■ ASSIGNED TASK
When the string "triclinic" is part of a line below, that line should be copied.

Collected data:
-- Opening Marker --
{"compound": "Zn3Cd2Pd5F30", "space_group": "P1", "method": "ML-r2SCAN + SOC", "valence spin splitting coefficient α [eV Å]": 0.0667}
{"compound": "CuTaO4", "space_group": "P21/c", "method": "ML-r2SCAN + SOC", "valence spin splitting coefficient α [eV Å]": 0.0000}
{"compound": "triclinic Y12Ge5Te28", "space_group": "No. 1", "method": "ML-r2SCAN + SOC", "valence spin splitting coefficient α [eV Å]": 0.2985}
{"compound": "triclinic Li8Sb7AsN24", "space_group": "No. 1", "method": "ML-r2SCAN + SOC", "valence spin splitting coefficient α [eV Å]": 0.0898}
{"compound": "orthorhombic Na2PtBr2I2", "space_group": "No. 65", "method": "ML-r2SCAN + SOC", "valence spin splitting coefficient α [eV Å]": 0.0000}
{"compound": "KCdScCl6", "space_group": "P-31c", "method": "ML-r2SCAN + SOC", "valence spin splitting coefficient α [eV Å]": 0.0000}
{"compound": "rhombohedral CsAgCl2", "space_group": "No. 166", "method": "ML-r2SCAN + SOC", "valence spin splitting coefficient α [eV Å]": 0.0000}
{"compound": "cubic Cs2NaAlH6", "space_group": "No. 225", "method": "ML-r2SCAN + SOC", "valence spin splitting coefficient α [eV Å]": 0.0000}
{"compound": "monoclinic Ag2Sr(CO3)2", "space_group": "No. 12", "method": "ML-r2SCAN + SOC", "valence spin splitting coefficient α [eV Å]": 0.0000}
{"compound": "YBi2O4I", "space_group": "P4/mmm", "method": "ML-r2SCAN + SOC", "valence spin splitting coefficient α [eV Å]": 0.0000}
{"compound": "orthorhombic Ir2S2BrCl", "space_group": "No. 25", "method": "ML-r2SCAN + SOC", "valence spin splitting coefficient α [eV Å]": 0.2092}
{"compound": "monoclinic Ca2PbCu2S5", "space_group": "No. 12", "method": "ML-r2SCAN + SOC", "valence spin splitting coefficient α [eV Å]": 0.0000}
{"compound": "monoclinic C4H4F4Cl2", "space_group": "No. 14", "method": "ML-r2SCAN + SOC", "valence spin splitting coefficient α [eV Å]": 0.0000}
{"compound": "Sm2LaSbO6", "space_group": "P21/c", "method": "ML-r2SCAN + SOC", "valence spin splitting coefficient α [eV Å]": 0.0000}
{"compound": "CdMgAs3O2N5", "space_group": "P21/c", "method": "ML-r2SCAN + SOC", "valence spin splitting coefficient α [eV Å]": 0.0000}
{"compound": "monoclinic La2OCl4", "space_group": "No. 15", "method": "ML-r2SCAN + SOC", "valence spin splitting coefficient α [eV Å]": 0.0000}
{"compound": "orthorhombic Cs3PS4", "space_group": "No. 62", "method": "ML-r2SCAN + SOC", "valence spin splitting coefficient α [eV Å]": 0.0000}
{"compound": "orthorhombic Na16Ac3La9Bi4S32", "space_group": "No. 43", "method": "ML-r2SCAN + SOC", "valence spin splitting coefficient α [eV Å]": 0.0800}
{"compound": "monoclinic C12H6Se4W2", "space_group": "No. 14", "method": "ML-r2SCAN + SOC", "valence spin splitting coefficient α [eV Å]": 0.0000}
{"compound": "Rb3NaScB7H28", "space_group": "P2", "method": "ML-r2SCAN + SOC", "valence spin splitting coefficient α [eV Å]": 0.0719}
{"compound": "BaSrMn2O6", "space_group": "P31m", "method": "ML-r2SCAN + SOC", "valence spin splitting coefficient α [eV Å]": 0.0550}
{"compound": "monoclinic Na3Ca2PaTe6", "space_group": "No. 12", "method": "ML-r2SCAN + SOC", "valence spin splitting coefficient α [eV Å]": 0.0000}
{"compound": "monoclinic KSbP2Se6", "space_group": "No. 4", "method": "ML-r2SCAN + SOC", "valence spin splitting coefficient α [eV Å]": 0.2560}
{"compound": "monoclinic RbNaAs2O6", "space_group": "No. 15", "method": "ML-r2SCAN + SOC", "valence spin splitting coefficient α [eV Å]": 0.0000}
-- Closing Marker --
■ ANSWER TO THIS EXERCISE
{"compound": "triclinic Y12Ge5Te28", "space_group": "No. 1", "method": "ML-r2SCAN + SOC", "valence spin splitting coefficient α [eV Å]": 0.2985}
{"compound": "triclinic Li8Sb7AsN24", "space_group": "No. 1", "method": "ML-r2SCAN + SOC", "valence spin splitting coefficient α [eV Å]": 0.0898}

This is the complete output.